• **What you should do**: How many lines in the data below contain the string "monoclinic"? Answer with the number only.

• **Source data**:
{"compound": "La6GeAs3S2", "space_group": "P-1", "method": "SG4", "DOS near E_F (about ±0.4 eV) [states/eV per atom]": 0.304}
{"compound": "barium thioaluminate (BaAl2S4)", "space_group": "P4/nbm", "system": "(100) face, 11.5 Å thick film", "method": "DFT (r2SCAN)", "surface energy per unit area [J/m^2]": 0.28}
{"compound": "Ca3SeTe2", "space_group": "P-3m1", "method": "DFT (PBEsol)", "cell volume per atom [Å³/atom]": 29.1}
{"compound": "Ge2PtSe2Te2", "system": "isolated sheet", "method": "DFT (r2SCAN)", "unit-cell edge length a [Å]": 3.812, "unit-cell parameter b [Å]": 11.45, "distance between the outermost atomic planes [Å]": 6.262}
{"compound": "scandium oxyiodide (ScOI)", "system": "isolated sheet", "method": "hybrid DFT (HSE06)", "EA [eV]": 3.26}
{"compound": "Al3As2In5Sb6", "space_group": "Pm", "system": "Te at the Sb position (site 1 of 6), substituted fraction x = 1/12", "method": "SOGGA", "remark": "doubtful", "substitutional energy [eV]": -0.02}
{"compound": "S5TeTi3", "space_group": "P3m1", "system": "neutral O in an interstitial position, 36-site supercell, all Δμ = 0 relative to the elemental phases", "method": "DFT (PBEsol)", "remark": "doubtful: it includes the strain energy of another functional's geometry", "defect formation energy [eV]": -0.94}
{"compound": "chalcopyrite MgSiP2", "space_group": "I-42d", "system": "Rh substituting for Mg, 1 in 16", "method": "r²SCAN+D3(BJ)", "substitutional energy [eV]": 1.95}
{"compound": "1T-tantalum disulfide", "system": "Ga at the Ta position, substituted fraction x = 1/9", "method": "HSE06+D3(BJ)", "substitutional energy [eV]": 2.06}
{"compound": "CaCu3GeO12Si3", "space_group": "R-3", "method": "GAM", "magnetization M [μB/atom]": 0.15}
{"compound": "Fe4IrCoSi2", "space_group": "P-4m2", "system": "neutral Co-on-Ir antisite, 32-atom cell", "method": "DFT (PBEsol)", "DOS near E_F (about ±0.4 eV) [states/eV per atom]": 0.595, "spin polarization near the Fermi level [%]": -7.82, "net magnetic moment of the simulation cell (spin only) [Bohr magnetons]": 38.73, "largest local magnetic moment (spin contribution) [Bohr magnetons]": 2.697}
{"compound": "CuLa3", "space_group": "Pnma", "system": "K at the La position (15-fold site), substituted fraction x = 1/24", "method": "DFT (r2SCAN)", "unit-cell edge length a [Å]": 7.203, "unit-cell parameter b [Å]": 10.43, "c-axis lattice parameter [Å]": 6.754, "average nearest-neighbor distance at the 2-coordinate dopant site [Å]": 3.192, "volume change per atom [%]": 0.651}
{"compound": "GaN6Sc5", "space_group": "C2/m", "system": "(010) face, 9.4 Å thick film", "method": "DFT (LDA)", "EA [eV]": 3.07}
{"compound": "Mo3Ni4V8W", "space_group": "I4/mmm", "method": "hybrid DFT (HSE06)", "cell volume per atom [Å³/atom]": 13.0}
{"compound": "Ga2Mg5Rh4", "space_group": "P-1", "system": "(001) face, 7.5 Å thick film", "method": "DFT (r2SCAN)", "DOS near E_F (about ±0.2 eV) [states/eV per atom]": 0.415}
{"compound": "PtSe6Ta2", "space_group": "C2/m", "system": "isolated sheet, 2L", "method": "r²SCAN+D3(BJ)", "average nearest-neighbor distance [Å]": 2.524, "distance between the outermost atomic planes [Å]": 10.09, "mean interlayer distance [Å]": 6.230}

* * *

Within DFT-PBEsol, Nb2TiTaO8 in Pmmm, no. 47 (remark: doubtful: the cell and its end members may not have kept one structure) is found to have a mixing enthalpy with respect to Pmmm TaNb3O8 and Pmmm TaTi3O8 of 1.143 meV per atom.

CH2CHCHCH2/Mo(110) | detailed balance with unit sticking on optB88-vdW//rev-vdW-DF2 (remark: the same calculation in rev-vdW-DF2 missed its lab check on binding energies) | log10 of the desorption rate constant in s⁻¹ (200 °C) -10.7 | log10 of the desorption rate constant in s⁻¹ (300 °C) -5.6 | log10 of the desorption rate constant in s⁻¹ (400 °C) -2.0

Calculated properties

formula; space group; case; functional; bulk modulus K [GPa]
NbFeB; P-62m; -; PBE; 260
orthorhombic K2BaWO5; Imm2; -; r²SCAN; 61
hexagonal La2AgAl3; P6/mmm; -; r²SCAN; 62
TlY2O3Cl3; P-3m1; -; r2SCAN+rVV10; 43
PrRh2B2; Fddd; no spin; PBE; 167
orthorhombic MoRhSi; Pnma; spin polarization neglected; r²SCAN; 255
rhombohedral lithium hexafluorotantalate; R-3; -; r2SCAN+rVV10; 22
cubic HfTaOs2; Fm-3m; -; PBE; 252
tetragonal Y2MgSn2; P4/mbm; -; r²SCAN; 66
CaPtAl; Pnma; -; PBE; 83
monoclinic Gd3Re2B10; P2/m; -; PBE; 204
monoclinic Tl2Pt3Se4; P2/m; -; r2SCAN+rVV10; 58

• **Response area**: 2